- [WHAT IS NEEDED]
Show only those lines of the entries where the string "states" is found.

** DATA SUPPLIED follows **

{"compound": "Pt10PbGe", "space_group": "P-1", "method": "HSE12", "N(E) within ~0.4 eV of EF [states/eV per atom]": 0.508}
{"compound": "BeMn3Te4", "space_group": "P3m1, No. 156", "system": "in the BeCd3Te4 lattice", "method": "HSE06", "highest spin moment of any atom [μ_B]": 4.563}
{"compound": "Hf2Ta3WC6", "space_group": "P-3m1, No. 164", "method": "AM05", "N(E) within ~0.4 eV of EF [states/eV per atom]": 0.305}
{"compound": "Ge3N4", "space_group": "P31c", "system": "+2.4% biaxial strain in the (11-20) plane", "method": "PBEsol", "E_strained − E_unstrained [meV per atom]": 14.49, "⟨σ∥⟩ (tension positive) [GPa]": 7.642}
{"compound": "TiSiC2", "space_group": "P3m1, No. 156", "method": "HSE06", "unit-cell edge length a [Å]": 3.229, "unit-cell parameter c [Å]": 5.099, "mass density [g/cc]": 3.605, "average nearest-neighbor distance [Å]": 1.911, "shortest center-to-vertex distance in the C coordination polyhedron [Å]": 1.875, "distance from C to its farthest first-shell neighbor [Å]": 2.099}
{"compound": "ordered Zn0.5Cd0.5S0.25Se0.5Te0.25", "space_group": "Amm2, No. 38", "method": "HSE12s", "calculated band gap [eV]": 1.49}
{"compound": "HfTaIn4", "space_group": "P4/mmm, No. 123", "system": "ε_biax = -1% in the (001) plane", "method": "r2SCAN-L", "cell volume per atom [Å3/atom]": 22.3}
{"compound": "D022 niobium trialuminide", "space_group": "I4/mmm, No. 139", "system": "ε_biax = -0.8% in the (110) plane", "method": "r2SCAN+D3(BJ)", "cell volume per atom [Å3/atom]": 15.3}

** End of DATA SUPPLIED **

- [RESPONSE TO THIS EXERCISE]
{"compound": "Pt10PbGe", "space_group": "P-1", "method": "HSE12", "N(E) within ~0.4 eV of EF [states/eV per atom]": 0.508}
{"compound": "Hf2Ta3WC6", "space_group": "P-3m1, No. 164", "method": "AM05", "N(E) within ~0.4 eV of EF [states/eV per atom]": 0.305}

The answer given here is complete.